Action item: After locating the line with "N1 0.00213 -0.00153 -0.18136" in the data that follows, return it and every later line exactly, up to and including the line with "O9 -0.00774 -0.00652 -0.01292".

Information supplied: Begin

Li5 0.01329 0.01315 0.00221
Li6 0.00051 -0.00715 0.00583
Li7 0.00113 -0.00018 0.00793
Li8 -0.00790 0.00386 -0.00140
Li9 0.00204 0.00037 0.00534
Li10 -0.00046 -0.00016 0.00363
Li11 0.00087 -0.00076 -0.00429
Li12 0.00007 -0.00019 -0.00960
Li13 -0.00779 -0.00048 -0.00192
Li14 -0.00237 0.00042 0.00798
Li15 -0.01384 -0.01328 0.00236
Li16 0.00022 -0.00009 0.01555
Li17 0.00086 -0.00005 0.00518
Li18 -0.00044 0.00006 -0.00158
Li19 -0.00004 -0.00031 0.01384
Li20 0.00017 -0.00030 0.00402
Li21 0.00034 0.00034 -0.00467
Li22 -0.00879 -0.00015 0.00440
Li23 0.00003 -0.00022 0.01349
Li24 -0.00047 -0.00012 0.00051
Li25 0.00017 -0.00030 0.00283
Li26 -0.00045 0.00754 0.00593
Li27 -0.00191 0.00014 0.00453
Li28 0.00834 -0.00416 -0.00330
Li29 -0.00207 -0.00021 0.00507
Li30 0.00028 0.00034 0.00152
N1 0.00210 0.00040 -0.09813
N2 -0.00238 0.00172 0.17499
N3 0.13169 -0.01055 -0.12091
N4 -0.29264 -0.10968 0.03243
N5 -0.13468 0.01164 -0.12068
N6 0.29175 0.11189 0.03075
O1 0.00055 -0.00088 -0.01070
O2 -0.00160 0.00083 -0.01303
O3 0.00070 0.00047 -0.00959
O4 0.00030 -0.00052 -0.00263
O5 0.00120 0.00517 -0.00950
O6 0.00334 0.00027 -0.01000
O7 -0.00389 -0.00236 -0.00771
O8 0.00075 0.00835 -0.01231
O9 -0.00173 -0.00441 -0.00895
O10 -0.00175 -0.00094 -0.00857
O11 0.00337 0.00165 -0.00651
O12 -0.00081 -0.00764 -0.01253

strain xx -1%
b1 6×4×2 -0.70980361 99.12919518 98.41939157
b2 6×4×2 0.25575850 101.66687995 101.92263845
b3 6×4×2 -0.43575784 96.67266474 96.23690691
stress -2.2163 -0.3284 -0.3304 0.0002 0.0018 -0.0133
H1 0.01801 0.00293 -0.00921
H2 -0.23409 0.07078 -0.12213
H3 -0.19581 0.07544 0.10048
H4 0.11205 0.08452 -0.06599
H5 0.36222 0.11389 0.05231
H6 -0.10911 -0.08396 -0.06326
H7 -0.36221 -0.11212 0.05428
H8 0.23088 -0.06978 -0.12244
H9 0.19263 -0.07328 0.10121
H10 -0.07802 0.06118 -0.01982
H11 -0.01735 -0.00207 -0.00907
H12 0.07841 -0.06039 -0.02032
Li1 0.00082 -0.00048 0.00589
Li2 -0.00872 0.00028 -0.00547
Li3 -0.00698 -0.00039 0.00265
Li4 -0.00257 0.00024 -0.00611
Li5 -0.01284 -0.01225 -0.00216
Li6 -0.00030 0.00660 -0.00492
Li7 -0.00104 0.00027 -0.00703
Li8 0.00797 -0.00336 0.00233
Li9 -0.00186 -0.00058 -0.00438
Li10 0.00032 -0.00004 -0.00283
Li11 -0.00096 0.00037 0.00487
Li12 -0.00016 -0.00041 0.00746
Li13 0.00687 0.00061 0.00215
Li14 0.00230 -0.00055 -0.00712
Li15 0.01254 0.01214 -0.00273
Li16 0.00008 0.00010 -0.01388
Li17 -0.00103 -0.00008 -0.00480
Li18 0.00018 0.00024 0.00331
Li19 0.00007 0.00018 -0.01189
Li20 -0.00020 0.00002 -0.00348
Li21 0.00008 -0.00005 0.00553
Li22 0.00889 -0.00003 -0.00563
Li23 0.00028 -0.00029 -0.01276
Li24 0.00046 0.00016 -0.00052
Li25 0.00014 -0.00022 -0.00419
Li26 0.00041 -0.00662 -0.00465
Li27 0.00168 -0.00024 -0.00401
Li28 -0.00765 0.00349 0.00381
Li29 0.00199 0.00032 -0.00381
Li30 -0.00030 -0.00009 -0.00093
N1 -0.00268 -0.00091 0.10177
N2 0.00296 -0.00268 -0.18455
N3 -0.13749 0.01149 0.12663
N4 0.31115 0.11472 -0.03672
N5 0.14005 -0.01283 0.12726
N6 -0.31211 -0.11655 -0.03444
O1 -0.00049 0.00027 0.00951
O2 0.00142 -0.00035 0.01118
O3 -0.00038 -0.00050 0.00849
O4 0.00067 -0.00028 0.00267
O5 -0.00158 -0.00501 0.00832
O6 -0.00282 -0.00006 0.00835
O7 0.00352 0.00231 0.00597
O8 -0.00096 -0.00826 0.01296
O9 0.00175 0.00471 0.00758
O10 0.00149 0.00066 0.00702
O11 -0.00327 -0.00196 0.00497
O12 0.00073 0.00880 0.01225

strain yy +1%
b1 6×4×2 -0.70989267 99.12919518 98.41930251
b2 6×4×2 0.25562759 101.66687995 101.92250754
b3 6×4×2 -0.43541047 96.67266474 96.23725427
stress 0.3229 1.8458 0.3348 0.0010 0.0010 -0.0019
H1 -0.04537 -0.18331 -0.13173
H2 0.00924 -0.01739 -0.00228
H3 0.02463 -0.01596 -0.01102
H4 -0.06620 -0.06692 0.04135
H5 -0.02603 -0.02151 0.00216
H6 0.06879 0.07064 0.04404
H7 0.02569 0.02118 0.00214
H8 -0.00897 0.01779 -0.00235
H9 -0.02345 0.01499 -0.00987
H10 0.09278 -0.14854 0.08605
H11 0.04398 0.18276 -0.13159
H12 -0.09065 0.14514 0.08596
Li1 -0.00323 0.00155 -0.00710
Li2 0.00428 0.00289 0.00982
Li3 0.00161 -0.00210 0.00185
Li4 0.00233 -0.00137 0.00656
Li5 0.00740 -0.01342 0.00816
Li6 0.00125 -0.00430 0.00549
Li7 0.00094 0.00153 0.00707
Li8 -0.00353 0.00804 -0.00660
Li9 0.00170 -0.00082 0.00517
Li10 -0.00080 -0.00066 0.00481
Li11 0.00263 -0.00168 -0.00757
Li12 -0.00015 -0.00036 -0.00328
Li13 -0.00153 0.00241 0.00293
Li14 -0.00166 0.00149 0.00684
Li15 -0.00797 0.01329 0.00838
Li16 0.00024 0.00010 0.02043
Li17 0.00060 -0.00009 0.00604
Li18 -0.00046 0.00014 0.00086
Li19 -0.00025 0.00022 0.01375
Li20 0.00028 -0.00001 0.00109
Li21 0.00054 -0.00001 -0.00734
Li22 -0.00397 -0.00263 0.00964
Li23 0.00005 -0.00020 0.00583
Li24 -0.00062 -0.00040 0.00076
Li25 0.00013 -0.00023 0.00151
Li26 -0.00124 0.00441 0.00588
Li27 -0.00167 -0.00131 0.00379
Li28 0.00434 -0.00799 -0.00821
Li29 -0.00144 0.00055 0.00558
Li30 0.00044 0.00041 0.00286
N1 -0.00303 -0.00309 -0.05283
N2 -0.00126 0.00026 -0.01694
N3 -0.08935 0.11404 -0.06334
N4 0.03814 0.14263 0.11613
N5 0.08707 -0.11124 -0.06285
N6 -0.03665 -0.14130 0.11658
O1 0.00035 -0.00080 -0.00615
O2 -0.00165 0.00225 -0.00992
O3 0.00053 0.00087 -0.00578
O4 0.00043 -0.00052 -0.00357
O5 -0.00072 0.00275 -0.01189
O6 0.00347 -0.00026 -0.01097
O7 -0.00003 0.00113 -0.01239
O8 -0.00375 0.01176 -0.00926
O9 0.00025 -0.00203 -0.01203
O10 -0.00187 -0.00179 -0.01042
O11 -0.00029 -0.00224 -0.01244
O12 0.00371 -0.01076 -0.00977

strain yy -1%
b1 6×4×2 -0.70982722 99.12919518 98.41936796
b2 6×4×2 0.25573547 101.66687995 101.92261542
b3 6×4×2 -0.43571372 96.67266474 96.23695103
stress -0.3272 -1.8654 -0.3434 -0.0003 0.0000 0.0028
H1 0.04797 0.18939 0.13807
H2 -0.00950 0.01731 0.00334
H3 -0.02532 0.01602 0.01109
H4 0.06734 0.06710 -0.04213
H5 0.02650 0.02128 -0.00355
H6 -0.06988 -0.07050 -0.04528
H7 -0.02490 -0.02008 -0.00325
H8 0.00924 -0.01716 0.00319
H9 0.02354 -0.01534 0.01014
H10 -0.09651 0.15175 -0.08960
H11 -0.04663 -0.18874 0.13904
H12 0.09493 -0.14795 -0.08904
Li1 0.00298 -0.00145 0.00850
Li2 -0.00354 -0.00200 -0.01061
Li3 -0.00074 0.00280 -0.00239
Li4 -0.00223 0.00124 -0.00626
Li5 -0.00670 0.01642 -0.00844
Li6 -0.00088 0.00380 -0.00459
Li7 -0.00079 -0.00147 -0.00608
Li8 0.00348 -0.00765 0.00761
Li9 -0.00158 0.00064 -0.00419
Li10 0.00066 0.00043 -0.00404
Li11 -0.00281 0.00137 0.00824
Li12 0.00007 -0.00023 0.00102
Li13 0.00052 -0.00253 -0.00279
Li14 0.00159 -0.00161 -0.00596
Li15 0.00645 -0.01654 -0.00909
Li16 0.00007 -0.00009 -0.01873
Li17 -0.00076 -0.00005 -0.00576
Li18 0.00021 0.00016 0.00078
Li19 0.00028 -0.00037 -0.01190
Li20 -0.00031 -0.00026 -0.00040
Li21 -0.00012 0.00031 0.00815
Li22 0.00386 0.00216 -0.01086
Li23 0.00025 -0.00030 -0.00499
Li24 0.00059 0.00047 -0.00081
Li25 0.00019 -0.00029 -0.00235
Li26 0.00104 -0.00352 -0.00463
Li27 0.00138 0.00123 -0.00320
Li28 -0.00354 0.00739 0.00880
Li29 0.00142 -0.00046 -0.00435
Li30 -0.00044 -0.00012 -0.00232
N1 0.00264 0.00264 0.05393
N2 0.00166 -0.00106 0.01840
N3 0.09358 -0.11766 0.06498
N4 -0.04157 -0.15031 -0.12260
N5 -0.09178 0.11452 0.06515
N6 0.03809 0.14946 -0.12257
O1 -0.00030 0.00017 0.00475
O2 0.00156 -0.00174 0.00797
O3 -0.00023 -0.00089 0.00455
O4 0.00054 -0.00028 0.00343
O5 0.00035 -0.00229 0.01083
O6 -0.00312 0.00044 0.00936
O7 -0.00031 -0.00149 0.01079
O8 0.00498 -0.01064 0.01011
O9 -0.00024 0.00204 0.01081
O10 0.00168 0.00150 0.00894
O11 0.00038 0.00221 0.01107
O12 -0.00524 0.01087 0.00970

strain zz +1%
b1 6×4×2 -0.71002803 99.12919518 98.41916715
b2 6×4×2 0.25557484 101.66687995 101.92245479
b3 6×4×2 -0.43519689 96.67266474 96.23746785
stress 0.3228 0.3362 1.8742 0.0008 -0.0001 -0.0198
H1 -0.01671 -0.11143 -0.12537
H2 0.08406 -0.00575 0.10583
H3 0.08460 -0.03227 -0.13241
H4 -0.07120 -0.05701 0.13840
H5 0.00008 -0.00256 -0.00760
H6 0.06879 0.05900 0.13659
H7 0.00121 0.00310 -0.00802
H8 -0.08569 0.00628 0.10784
H9 -0.08748 0.03188 -0.13678
H10 0.02744 -0.06771 0.10330
H11 0.01592 0.11259 -0.12631
H12 -0.02846 0.06932 0.10686
Li1 -0.00460 -0.00331 0.01406
Li2 -0.00254 0.00639 -0.02243
Li3 0.00297 0.00469 -0.00248
Li4 0.00187 -0.00131 0.00521
Li5 0.00267 0.01521 -0.02356
Li6 0.00021 -0.00635 0.00716
Li7 0.00152 0.00068 0.00509
Li8 0.00100 0.00378 0.01709
Li9 0.00061 0.00059 0.00531
Li10 -0.00105 0.00002 0.00330
Li11 0.00420 0.00312 0.01350
Li12 -0.00007 -0.00023 -0.02630
Li13 -0.00289 -0.00436 -0.00186
Li14 -0.00122 0.00147 0.00588
Li15 -0.00307 -0.01545 -0.02372
Li16 0.00024 0.00000 -0.00208
Li17 0.00069 -0.00006 0.00445
Li18 -0.00053 0.00016 0.02233
Li19 -0.00027 0.00001 0.00854
Li20 0.00034 -0.00007 0.00051
Li21 0.00056 0.00020 0.00459
Li22 0.00283 -0.00624 -0.02248
Li23 0.00003 -0.00019 -0.00181
Li24 -0.00069 -0.00028 0.00178
Li25 0.00013 -0.00023 -0.01061
Li26 -0.00024 0.00653 0.00738
Li27 -0.00234 -0.00059 0.00398
Li28 -0.00058 -0.00354 0.01712
Li29 -0.00027 -0.00071 0.00528
Li30 0.00068 -0.00001 0.00282
N1 0.00213 -0.00153 -0.18136
N2 0.00290 -0.00030 0.18648
N3 0.05702 0.05401 -0.13063
N4 0.02665 0.11681 0.09269
N5 -0.05382 -0.05690 -0.13127
N6 -0.02767 -0.11754 0.09378
O1 0.00024 -0.00046 -0.00485
O2 -0.00137 0.00260 -0.00950
O3 0.00069 0.00065 -0.00805
O4 0.00038 -0.00048 -0.00635
O5 0.00725 0.00687 -0.01291
O6 0.00194 -0.00190 -0.00984
O7 -0.00241 -0.00099 -0.01036
O8 -0.00468 0.01607 -0.00803
O9 -0.00774 -0.00652 -0.01292
O10 -0.00031 -0.00041 -0.00901
O11 0.00146 0.00001 -0.00983
O12 0.00461 -0.01529 -0.00846

strain zz -1%
b1 6×4×2 -0.70969931 99.12919518 98.41949587
b2 6×4×2 0.25578071 101.66687995 101.92266066
b3 6×4×2 -0.43590572 96.67266474 96.23675902
stress -0.3278 -0.3420 -1.8947 0.0000 0.0012 0.0209
H1 0.01825 0.11696 0.12632
H2 -0.08688 0.00636 -0.10525
H3 -0.08828 0.03383 0.13387
H4 0.07368 0.05965 -0.13992
H5 0.00016 0.00332 0.00600
H6 -0.07100 -0.06131 -0.13839
H7 -0.00020 -0.00298 0.00668
H8 0.08863 -0.00637 -0.10754
H9 0.09079 -0.03376 0.13864
H10 -0.02821 0.07003 -0.10357
H11 -0.01758 -0.11815 0.12843
H12 0.03004 -0.07154 -0.10686
Li1 0.00426 0.00361 -0.01286
Li2 0.00362 -0.00574 0.02269
Li3 -0.00219 -0.00417 0.00196
Li4 -0.00168 0.00123 -0.00447
Li5 -0.00190 -0.01444 0.02396
Li6 0.00022 0.00580 -0.00629
Li7 -0.00140 -0.00057 -0.00344
Li8 -0.00151 -0.00316 -0.01639
Li9 -0.00034 -0.00079 -0.00405
Li10 0.00086 -0.00020 -0.00227
Li11 -0.00433 -0.00364 -0.01299
Li12 -0.00003 -0.00037 0.02421
Li13 0.00197 0.00441 0.00211
Li14 0.00110 -0.00162 -0.00459
Li15 0.00146 0.01445 0.02375
Li16 0.00006 0.00000 0.00637
Li17 -0.00083 -0.00009 -0.00366
Li18 0.00026 0.00014 -0.02101
Li19 0.00029 -0.00016 -0.00551
Li20 -0.00037 -0.00021 0.00053
Li21 -0.00012 0.00009 -0.00421
Li22 -0.00328 0.00601 0.02233
Li23 0.00027 -0.00032 0.00300
Li24 0.00064 0.00033 -0.00178
Li25 0.00018 -0.00029 0.00955
Li26 -0.00003 -0.00560 -0.00614
Li27 0.00204 0.00047 -0.00308
Li28 0.00189 0.00272 -0.01705
Li29 0.00011 0.00082 -0.00372
Li30 -0.00064 0.00025 -0.00221
N1 -0.00277 0.00112 0.18462
N2 -0.00272 -0.00047 -0.18934
N3 -0.05827 -0.05617 0.12975
N4 -0.02918 -0.12455 -0.09374
N5 0.05421 0.05907 0.13118
N6 0.02827 0.12585 -0.09441
O1 -0.00017 -0.00018 0.00287
O2 0.00126 -0.00214 0.00676
O3 -0.00038 -0.00067 0.00620
O4 0.00059 -0.00032 0.00667
O5 -0.00794 -0.00677 0.01103
O6 -0.00148 0.00218 0.00745
O7 0.00199 0.00098 0.00787
O8 0.00601 -0.01655 0.00755
O9 0.00807 0.00690 0.01089
O10 0.00002 0.00007 0.00682
O11 -0.00127 -0.00037 0.00758
O12 -0.00623 0.01701 0.00706

strain yz +2%
b1 6×4×2 -0.70953435 99.12919518 98.41966083
b2 6×4×2 0.25601875 101.66687995 101.92289870
b3 6×4×2 -0.43554381 96.67266474 96.23712093
stress -0.0075 -0.0268 -0.0285 1.3729 -0.0439 0.0005
H1 -0.06426 -0.28305 -0.25309
H2 -0.08054 0.05185 -0.04372
H3 0.10331 -0.05791 -0.09303
H4 0.15023 0.14094 -0.16799
H5 -0.03898 -0.02161 -0.03487
H6 0.14285 0.14070 0.16496
H7 -0.03885 -0.02310 0.03442
H8 -0.08093 0.05330 0.04350
H9 0.10456 -0.05676 0.09504
H10 -0.12025 0.20558 -0.19155
H11 -0.06801 -0.30510 0.27114
H12 -0.11247 0.19373 0.18656
Li1 -0.02350 -0.01341 0.00550
Li2 0.02520 0.01404 0.01004
Li3 -0.00004 0.00491 0.01001
Li4 0.00318 0.01385 -0.00223
Li5 -0.00671 0.01044 0.02715
Li6 -0.01274 0.01331 -0.01625
Li7 -0.00247 0.01205 0.00124
Li8 0.02135 -0.00919 0.01370
Li9 0.00447 0.01118 0.00161
Li10 -0.00428 0.01018 0.00084
Li11 -0.02379 -0.01383 -0.00327
Li12 0.02901 -0.01987 -0.00039
Li13 -0.00025 0.00589 -0.00916
Li14 0.00310 0.01345 0.00326
Li15 -0.00713 0.01130 -0.02862
Li16 0.00974 0.02940 0.00034
Li17 -0.00238 0.01292 0.00052
Li18 0.01200 0.01371 0.00159
Li19 0.00427 0.02493 0.00073
Li20 0.00059 0.00034 0.00043
Li21 -0.01341 -0.01144 0.00106
Li22 0.02491 0.01371 -0.01155
Li23 0.00550 0.01426 0.00028
Li24 0.00251 0.00293 -0.00036
Li25 -0.01094 -0.00244 -0.00065
Li26 -0.01318 0.01393 0.01684
Li27 -0.00398 0.00709 -0.00052
Li28 0.02173 -0.01120 -0.01180
Li29 0.00457 0.01150 -0.00062
Li30 -0.00330 0.00675 0.00031
N1 -0.27385 -0.17344 0.00069
N2 -0.22363 0.01272 0.00179
N3 0.20293 -0.18275 0.12681
N4 0.08234 0.26128 0.23288
N5 0.19265 -0.17087 -0.12967
N6 0.08756 0.28388 -0.24757
O1 -0.01371 -0.01276 -0.00134
O2 0.00621 -0.01955 0.00615
O3 -0.00543 -0.01323 0.00161
O4 -0.01100 -0.01566 -0.00016
O5 -0.01710 -0.02579 0.02056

Information supplied: End

Response to this exercise:
N1 0.00213 -0.00153 -0.18136
N2 0.00290 -0.00030 0.18648
N3 0.05702 0.05401 -0.13063
N4 0.02665 0.11681 0.09269
N5 -0.05382 -0.05690 -0.13127
N6 -0.02767 -0.11754 0.09378
O1 0.00024 -0.00046 -0.00485
O2 -0.00137 0.00260 -0.00950
O3 0.00069 0.00065 -0.00805
O4 0.00038 -0.00048 -0.00635
O5 0.00725 0.00687 -0.01291
O6 0.00194 -0.00190 -0.00984
O7 -0.00241 -0.00099 -0.01036
O8 -0.00468 0.01607 -0.00803
O9 -0.00774 -0.00652 -0.01292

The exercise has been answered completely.